Output the lines below exactly, please, from the first line until the line with "Within ML-DFT-r2SCAN, the (110)", counting both.

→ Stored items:
^^^^

Within ML-r²SCAN+rVV10, the NbC(100)/WSi₂N₄ monolayer contact is found to have an energy per unit area to separate the interface into unrelaxed slabs of 0.43 J m⁻².
Within ML-DFT-r2SCAN, the (110) surface of Na2AgO2 (Immm) is found to have an IP of 3.70 eV.
The (302) surface of Sr₈HfSi₂O₁₄ (#5) was studied in ML-DFT-r2SCAN, where its surface energy equals 1.05 J m⁻².
A single gold impurity atom in bcc wolfram was studied in ML-DFT-r2SCAN, where its solution enthalpy referenced to the pure solute element equals 2.01 eV.
BaPdTc₄ (#63) was studied in ML-DFT-r2SCAN, where its G equals 36.6 GPa.
Hg₂Sb₃I (#15) was studied in ML-r²SCAN+rVV10, where its hole effective mass m_p* equals 0.58 mₑ.
The (111) surface of FeScO3 (C2/c) was studied in ML-DFT-r2SCAN, where its IP equals 5.71 eV.
Within ML-r²SCAN+rVV10, a neutral Sb vacancy in BiAl4Sb5 (Imm2) (Sb-rich) is found to have an E_f of 2.56 eV.
AgSn2Pd3Se4S8 (P1) was studied in ML-r²SCAN+rVV10, where its estimated E_g equals 0.00 eV.
largely disordered CdTc deposited on HfO₂ was studied in ML-DFT-r2SCAN (remark: a learned potential made the glass), where its work per unit area to separate the interface without relaxation equals 1.16 J m⁻².
Within ML-DFT-r2SCAN, CaAl₃SbO₈ (#166) is found to have a formation energy of -2.82 eV atom⁻¹.
Ta₃B₂(100) grown on TaO₂(100) was studied in ML-r²SCAN+rVV10 (remark: this method failed a lab check), where its work of separation W_sep equals 3.00 J m⁻².
Within ML-DFT-r2SCAN, amorphous Ta₀.₉₇Sc₀.₀₃O₂.₄₇ (remark: a learned potential made the glass) is found to have an ε(0) of 19.1.
CrPt₃ on a BeTe(001) substrate was studied in ML-DFT-r2SCAN, where its interface energy equals 0.66 J m⁻².
Within ML-RPBE, the (001) surface of La3Mg2ScTe4S4 (Pmm2) is found to have a H₂O adsorption energy (RPBE) of -0.73 eV.
Nb₆AlBi (#200) was studied in ML-r²SCAN+rVV10, where its incompressibility equals 170 GPa.
Within ML-DFT-r2SCAN, the (211) surface of Y₇Ni₂Zn (#127) is found to have a surface energy of 1.14 J m⁻².
Y₃Si₅ON₉ (#57) was studied in ML-DFT-r2SCAN, where its formation energy equals -1.74 eV atom⁻¹.
PmCrW₂O₉ (#123) was studied in ML-r²SCAN+U, where its G equals 61 GPa.
Within ML-r²SCAN+rVV10 with HSE06 band edges, Li substituting for Hg (Li_Hg) in ordered Mg₀.₅Hg₀.₅Te (#122) (remark: further charges may be stable) is found to have a (−1/0) thermodynamic transition level above the valence band edge of 0.08 eV.
Within ML-r²SCAN+rVV10, RbTaTe₃W₅ (#139) is found to have a formation energy of -0.16 eV atom⁻¹.
Within ML-r²SCANh, ordered Ba₀.₂₅Ca₅.₇₅ZrO₈ (#65) is found to have an estimated E_g of 5.22 eV.
Within ML-DFT-HSE06, ordered Al₀.₇₅In₀.₁₂₅Ga₀.₁₂₅Sb (#215) is found to have an electronic part of the relative permittivity (ε_el) of 10.9.
FeTiB2O6 (C2/c) was studied in ML-r²SCAN+U, where its formation energy equals -2.62 eV atom⁻¹.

^^^^

→ ANSWER TO THE EXERCISE:
Within ML-r²SCAN+rVV10, the NbC(100)/WSi₂N₄ monolayer contact is found to have an energy per unit area to separate the interface into unrelaxed slabs of 0.43 J m⁻².
Within ML-DFT-r2SCAN, the (110) surface of Na2AgO2 (Immm) is found to have an IP of 3.70 eV.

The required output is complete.